» **Task to complete**: Take the line with "3.27 Å from" and the rest of the lines after it, to the end of the entries, and restate them exactly.
Top of Available records
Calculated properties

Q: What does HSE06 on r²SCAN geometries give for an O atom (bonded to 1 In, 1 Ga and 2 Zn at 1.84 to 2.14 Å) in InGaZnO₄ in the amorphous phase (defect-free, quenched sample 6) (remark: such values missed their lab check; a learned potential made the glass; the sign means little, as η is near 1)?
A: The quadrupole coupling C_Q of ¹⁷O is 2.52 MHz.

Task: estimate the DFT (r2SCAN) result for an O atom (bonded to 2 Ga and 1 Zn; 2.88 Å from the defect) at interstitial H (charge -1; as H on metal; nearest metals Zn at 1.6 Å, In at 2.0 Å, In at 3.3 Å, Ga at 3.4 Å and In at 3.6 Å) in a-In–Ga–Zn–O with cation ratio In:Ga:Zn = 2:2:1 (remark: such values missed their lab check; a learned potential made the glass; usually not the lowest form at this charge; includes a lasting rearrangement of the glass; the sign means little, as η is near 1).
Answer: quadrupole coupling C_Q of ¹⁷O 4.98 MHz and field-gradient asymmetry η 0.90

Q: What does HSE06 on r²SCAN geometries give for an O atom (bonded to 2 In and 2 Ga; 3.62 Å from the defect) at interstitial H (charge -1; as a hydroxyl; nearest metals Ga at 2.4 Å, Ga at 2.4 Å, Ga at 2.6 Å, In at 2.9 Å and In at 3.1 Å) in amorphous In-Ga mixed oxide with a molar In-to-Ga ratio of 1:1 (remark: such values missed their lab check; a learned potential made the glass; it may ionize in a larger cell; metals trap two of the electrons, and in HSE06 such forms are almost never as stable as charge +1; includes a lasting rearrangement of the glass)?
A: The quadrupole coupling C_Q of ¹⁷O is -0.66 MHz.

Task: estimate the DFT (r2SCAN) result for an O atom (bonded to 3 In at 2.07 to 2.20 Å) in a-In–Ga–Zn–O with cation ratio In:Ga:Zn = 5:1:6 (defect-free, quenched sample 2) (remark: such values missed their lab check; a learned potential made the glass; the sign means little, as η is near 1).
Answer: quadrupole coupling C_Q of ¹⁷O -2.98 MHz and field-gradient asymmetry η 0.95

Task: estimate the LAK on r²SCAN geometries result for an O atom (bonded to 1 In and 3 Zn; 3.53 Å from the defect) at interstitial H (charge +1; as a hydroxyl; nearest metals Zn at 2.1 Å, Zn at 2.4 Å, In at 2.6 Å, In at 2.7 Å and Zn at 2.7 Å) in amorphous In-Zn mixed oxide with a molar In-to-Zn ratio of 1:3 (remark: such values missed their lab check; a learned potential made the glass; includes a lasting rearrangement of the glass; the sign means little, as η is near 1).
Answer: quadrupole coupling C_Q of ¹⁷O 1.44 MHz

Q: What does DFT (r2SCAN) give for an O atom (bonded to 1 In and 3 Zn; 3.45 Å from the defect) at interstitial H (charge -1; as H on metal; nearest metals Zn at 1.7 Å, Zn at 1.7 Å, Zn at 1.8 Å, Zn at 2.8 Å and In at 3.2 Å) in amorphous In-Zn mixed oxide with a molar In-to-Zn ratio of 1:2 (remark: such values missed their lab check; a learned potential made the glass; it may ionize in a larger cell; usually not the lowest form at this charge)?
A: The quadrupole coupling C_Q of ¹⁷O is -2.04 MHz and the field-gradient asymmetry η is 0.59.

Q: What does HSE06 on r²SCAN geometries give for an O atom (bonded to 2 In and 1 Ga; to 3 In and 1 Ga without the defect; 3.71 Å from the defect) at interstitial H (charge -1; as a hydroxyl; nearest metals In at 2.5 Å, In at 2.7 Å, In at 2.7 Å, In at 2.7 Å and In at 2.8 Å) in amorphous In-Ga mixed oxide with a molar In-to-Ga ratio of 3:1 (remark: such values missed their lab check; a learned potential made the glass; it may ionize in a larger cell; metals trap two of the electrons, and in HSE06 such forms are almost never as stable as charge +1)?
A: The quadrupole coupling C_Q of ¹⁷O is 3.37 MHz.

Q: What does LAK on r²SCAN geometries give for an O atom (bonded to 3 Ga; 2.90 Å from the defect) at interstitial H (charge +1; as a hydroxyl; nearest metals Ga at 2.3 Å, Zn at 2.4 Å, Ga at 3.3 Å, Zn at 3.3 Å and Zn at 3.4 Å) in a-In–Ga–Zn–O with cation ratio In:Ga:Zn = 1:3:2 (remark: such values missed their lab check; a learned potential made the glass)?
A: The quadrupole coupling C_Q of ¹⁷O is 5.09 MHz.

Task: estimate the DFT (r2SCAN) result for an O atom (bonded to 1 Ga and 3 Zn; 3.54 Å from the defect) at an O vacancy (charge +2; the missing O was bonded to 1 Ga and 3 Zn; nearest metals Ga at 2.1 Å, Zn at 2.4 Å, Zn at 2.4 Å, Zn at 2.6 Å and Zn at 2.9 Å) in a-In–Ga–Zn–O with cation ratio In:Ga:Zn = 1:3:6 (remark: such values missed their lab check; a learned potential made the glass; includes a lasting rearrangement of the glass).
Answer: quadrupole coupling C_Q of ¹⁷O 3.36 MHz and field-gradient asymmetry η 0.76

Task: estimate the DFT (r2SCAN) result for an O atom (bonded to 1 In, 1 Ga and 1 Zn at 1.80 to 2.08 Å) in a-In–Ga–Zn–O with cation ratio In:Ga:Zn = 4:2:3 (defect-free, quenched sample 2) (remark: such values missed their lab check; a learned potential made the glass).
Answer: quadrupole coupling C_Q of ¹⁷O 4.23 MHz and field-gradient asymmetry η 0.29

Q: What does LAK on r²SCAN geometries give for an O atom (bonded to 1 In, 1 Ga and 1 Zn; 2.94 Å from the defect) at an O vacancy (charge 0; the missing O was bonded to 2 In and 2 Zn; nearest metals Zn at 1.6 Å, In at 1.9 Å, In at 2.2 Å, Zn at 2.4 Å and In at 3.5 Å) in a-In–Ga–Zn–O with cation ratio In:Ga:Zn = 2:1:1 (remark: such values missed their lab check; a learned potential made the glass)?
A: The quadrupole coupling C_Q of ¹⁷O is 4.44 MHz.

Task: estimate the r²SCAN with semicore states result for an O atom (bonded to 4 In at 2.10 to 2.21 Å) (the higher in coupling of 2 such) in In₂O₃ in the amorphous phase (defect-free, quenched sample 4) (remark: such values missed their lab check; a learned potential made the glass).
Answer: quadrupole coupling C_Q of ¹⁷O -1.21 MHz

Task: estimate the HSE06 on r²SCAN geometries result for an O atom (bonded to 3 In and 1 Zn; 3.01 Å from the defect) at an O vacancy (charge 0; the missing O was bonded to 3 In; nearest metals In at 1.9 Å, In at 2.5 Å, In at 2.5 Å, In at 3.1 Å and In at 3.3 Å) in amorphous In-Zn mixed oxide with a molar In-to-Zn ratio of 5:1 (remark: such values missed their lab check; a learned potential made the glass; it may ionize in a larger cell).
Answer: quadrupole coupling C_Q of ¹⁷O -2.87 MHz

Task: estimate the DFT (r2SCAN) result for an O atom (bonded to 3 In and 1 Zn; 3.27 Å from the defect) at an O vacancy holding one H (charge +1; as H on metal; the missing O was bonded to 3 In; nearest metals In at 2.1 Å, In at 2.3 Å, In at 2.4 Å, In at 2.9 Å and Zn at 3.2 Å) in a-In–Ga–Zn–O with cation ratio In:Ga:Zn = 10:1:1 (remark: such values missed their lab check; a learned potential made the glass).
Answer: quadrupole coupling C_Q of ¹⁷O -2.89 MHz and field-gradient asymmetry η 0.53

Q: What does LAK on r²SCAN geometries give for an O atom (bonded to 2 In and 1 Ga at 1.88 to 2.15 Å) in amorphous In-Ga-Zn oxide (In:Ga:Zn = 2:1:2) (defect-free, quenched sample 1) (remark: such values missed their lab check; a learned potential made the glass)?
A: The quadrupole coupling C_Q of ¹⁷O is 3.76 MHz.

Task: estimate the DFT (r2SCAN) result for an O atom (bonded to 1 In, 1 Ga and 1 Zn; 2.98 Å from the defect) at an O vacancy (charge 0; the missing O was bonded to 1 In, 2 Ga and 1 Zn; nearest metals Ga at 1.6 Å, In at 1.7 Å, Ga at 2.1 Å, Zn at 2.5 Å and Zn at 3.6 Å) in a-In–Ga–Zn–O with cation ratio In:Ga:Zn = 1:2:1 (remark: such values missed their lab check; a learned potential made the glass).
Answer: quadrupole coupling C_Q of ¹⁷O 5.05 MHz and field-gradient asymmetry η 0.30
Bottom of Available records
» **Solution below**:
Task: estimate the DFT (r2SCAN) result for an O atom (bonded to 3 In and 1 Zn; 3.27 Å from the defect) at an O vacancy holding one H (charge +1; as H on metal; the missing O was bonded to 3 In; nearest metals In at 2.1 Å, In at 2.3 Å, In at 2.4 Å, In at 2.9 Å and Zn at 3.2 Å) in a-In–Ga–Zn–O with cation ratio In:Ga:Zn = 10:1:1 (remark: such values missed their lab check; a learned potential made the glass).
Answer: quadrupole coupling C_Q of ¹⁷O -2.89 MHz and field-gradient asymmetry η 0.53

Q: What does LAK on r²SCAN geometries give for an O atom (bonded to 2 In and 1 Ga at 1.88 to 2.15 Å) in amorphous In-Ga-Zn oxide (In:Ga:Zn = 2:1:2) (defect-free, quenched sample 1) (remark: such values missed their lab check; a learned potential made the glass)?
A: The quadrupole coupling C_Q of ¹⁷O is 3.76 MHz.

Task: estimate the DFT (r2SCAN) result for an O atom (bonded to 1 In, 1 Ga and 1 Zn; 2.98 Å from the defect) at an O vacancy (charge 0; the missing O was bonded to 1 In, 2 Ga and 1 Zn; nearest metals Ga at 1.6 Å, In at 1.7 Å, Ga at 2.1 Å, Zn at 2.5 Å and Zn at 3.6 Å) in a-In–Ga–Zn–O with cation ratio In:Ga:Zn = 1:2:1 (remark: such values missed their lab check; a learned potential made the glass).
Answer: quadrupole coupling C_Q of ¹⁷O 5.05 MHz and field-gradient asymmetry η 0.30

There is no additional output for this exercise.